#### [EXERCISE DETAILS]
Return each line of the material below exactly. Begin at the first and end on the line with "SrPbZrSnO6 (Pm, No.".

-.-.-

First-principles data

intermetallic Tb3Eu2In3 (P63/mcm, No. 193) was studied in PBE+U, where its E_f equals -0.2 eV atom⁻¹.
SrPbZrSnO6 (Pm, No. 6) was studied in DFT-PBE, where its E_f equals -2.3 eV atom⁻¹.
stannous oxide (Cmce, No. 64) (input geometry: Cmca, form 1) was studied in MACE-MPA-0 (machine-learned potential) (remark: doubtful: it includes the strain energy of another functional's geometry), where its E_f equals -1.3 eV atom⁻¹. In experiments on SnO (P4/nmm), the formation enthalpy is -66.8 kcal/mol (from crystalline Sn).
Within PET-MAD-S 1.6 (machine-learned potential), Zn3SSe2 (Imm2) is found to have an E_f of -0.9 eV atom⁻¹.
Within PET-OMat-S (machine-learned potential), ZrTi3Si4 (Pm) is found to have an E_f of -0.8 eV atom⁻¹.
Nb6CP5 (P2/m, No. 10) was studied in DFT-PBE (remark: doubtful: it includes the strain energy of another functional's geometry), where its E_f equals -0.6 eV atom⁻¹.
Co2Cu (P-3m1) was studied in MACE-MPA-0 (machine-learned potential), where its E_f equals 0.1 eV atom⁻¹.
Within TPSS, ZnB4Sn (Pmmm, No. 47) (remark: doubtful: it includes the strain energy of another functional's geometry) is found to have an E_f of 0.5 eV atom⁻¹.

-.-.-

#### [WRITTEN SOLUTION]
First-principles data

intermetallic Tb3Eu2In3 (P63/mcm, No. 193) was studied in PBE+U, where its E_f equals -0.2 eV atom⁻¹.
SrPbZrSnO6 (Pm, No. 6) was studied in DFT-PBE, where its E_f equals -2.3 eV atom⁻¹.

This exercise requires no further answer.